_TASK ITEM_:
Search the material below for the string "threshold" and list each line that holds it.

_SOURCE MATERIAL_:
Within CCSD(T)//ωB97X-D3(BJ), the gas-phase dissociative ionization e⁻ + AlMe2(NCO) → AlMe(NCO) + CH3⁺ + 2 e⁻ (remark: not checked against measurements) is found to have a thermochemical reaction threshold ΔE(0 K) of 13.39 eV.

Within rev-vdW-DF2//r2SCAN+rVV10, the etch step *AlBr + *Br → AlBr2(g) (the Al is an adatom, and takes Br from the terrace) on (111) surface of aluminum carrying 0.9 Br per nm² on the terrace (1.10 nm^2 surface supercell) (remark: not checked against measurements; the open-shell product is less sure; the saddle may be that of another motion) is found to have a max_(i<j) (Ej − Ei) along the reaction path, including desorption of 2.24 eV.

Within rev-vdW-DF2//r2SCAN+rVV10, the reaction Cl* + H* → HCl(g) (recombinative desorption) at a threefold atom at the trench's edge and the dimer atom that it bears (Ga-Cl and As-H) on β2(2×4) reconstruction of otherwise bare GaAs(001) (periodic surface cell, 2.55 nm²) (remark: not checked against measurements) is found to have a reaction energy including product desorption of 1.18 eV, a reaction energy ΔE before by-product desorption, products adsorbed of 0.92 eV and an E_des (product) of 0.26 eV.

Within HSE06, interstitial C in monoclinic HfO2 [P21/c] (net spin 1 μB at charge +3 and 0 μB at charge +2, in a metastable form at charge +2) (remark: one charge is never the lowest (negative U); the host also self-traps holes; such barriers missed their lab check, and real ones can be far lower) is found to have a hole capture barrier Eb (classical, CCD, initial charge state q = +2) of 0.04 eV and an activation barrier for capture of a hole at charge +2, Marcus model of 0.04 eV.

Titanium at an interstitial site (Ti_i) in carbon (C) [Fd-3m] (charge state q = 0) was studied in PBEsol (remark: from a small supercell, whose images affect the defect strongly), where its d(Ti–C) for the 8th–10th nearest C atoms equals 2.04 angstrom and its Ti–C stretching force constant for the 8th to 10th nearest C atoms equals 15.4 eV/Å².

Within a collision-limit estimate on PBE0-D3(BJ), the gas-phase reaction Sn(NHMe)4 → Sn(NHMe)3 + NHMe (remark: not checked against measurements) is found to have an upper bound on log10(k∞/s⁻¹) at 200 °C of -7.6, an upper bound on log10(k∞/s⁻¹) at 300 °C of -2.8 and an upper bound on log10(k∞/s⁻¹) at 400 °C of 0.5.

the gas-phase electron-impact dissociative ionization e + SiF2Cl2 → SiFCl2⁺ + F + 2e was studied in ωB97M-V//ωB97X-D3(BJ) (remark: not checked against measurements), where its thermochemical reaction threshold ΔE(0 K) equals 14.82 eV.

the clean α-Al2O3(0001) surface with an adsorbed Ta_6 cluster (no chemical reaction with the support) was studied in r2SCAN+rVV10 (remark: this method missed its lab check; the flat form isn't level), where its energy of the heaped or upright form less the flat-lying form equals 0.28 eV.

An O atom (bonded to 2 In and 1 Zn; 3.58 Å from the defect) at an O vacancy holding one H (charge +1; as H on metal; the missing O was bonded to 2 In and 2 Zn; nearest metals In at 2.0 Å, Zn at 2.2 Å, In at 2.2 Å, Zn at 2.3 Å and Ga at 3.4 Å) in amorphous InGaZnO4 of low density (5.24 g/cm³) was studied in LAK on r2SCAN geometries (remark: such values missed their lab check; a learned potential made the glass), where its C_Q(¹⁷O) equals 4.51 MHz.

Within r2SCAN with half a core hole, an O atom (neighbours Zn at 1.97 Å (which has 4 O), In at 2.12 Å (6 O), In at 2.16 Å (6 O), Zn at 2.22 Å (5 O)) in amorphous In-Zn oxide (In:Zn = 1:1) (defect-free, quenched sample 2, 1 eV broadening, energy scale calibrated to ZnO's measured peak) (remark: not checked against measurements; a learned potential made the glass) is found to have an O K-edge XANES peak height (absolute cross section, peak 1 of 3) of 1.35 Mb, an oxygen K-edge photoabsorption cross section at peak 2 of 3 of 0.92 Mb and an oxygen K-edge X-ray absorption cross section at peak 3 of 3 of 0.41 Mb.

Within PBE0-D3(BJ) on r2SCAN+rVV10 geometries, the reaction Si-O + HF → Si-F + H-O of one molecule with one Si-O bond in borosilicate glass (BSG) with 4 B atoms per 15 Si atoms (Si30B8O72 cell) (single 1.62 Å bond picked for low TS energy, attacked Si 4-fold coordinated by O, leaving O 2-fold coordinated by Si, bond angle at that O 130°) (remark: the glass is a bond-switching model; the attacked bond doesn't fully break) is found to have a theoretical zone-center band gap of the transition-state supercell of 8.25 eV and a theoretical supercell band gap at Γ in the product state of 8.12 eV.

Within r2SCAN+rVV10, the etch step (*O)3Si(CF3) + HF(g) + H2O(g) → (*O)2SiF(CF3) + *OH + H2O(g) (HF breaking the Si-O back bond, with H2O as the proton's relay) on α-cristobalite SiO2(101) with 4.9 single silanols per nm² (1.63 nm² cell) is found to have a d(Si–F) of the new bond in the product of 1.59 angstrom and a d(O–H) of the new bond in the product of 0.96 angstrom.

_YOUR RESPONSE_:
Within CCSD(T)//ωB97X-D3(BJ), the gas-phase dissociative ionization e⁻ + AlMe2(NCO) → AlMe(NCO) + CH3⁺ + 2 e⁻ (remark: not checked against measurements) is found to have a thermochemical reaction threshold ΔE(0 K) of 13.39 eV.
the gas-phase electron-impact dissociative ionization e + SiF2Cl2 → SiFCl2⁺ + F + 2e was studied in ωB97M-V//ωB97X-D3(BJ) (remark: not checked against measurements), where its thermochemical reaction threshold ΔE(0 K) equals 14.82 eV.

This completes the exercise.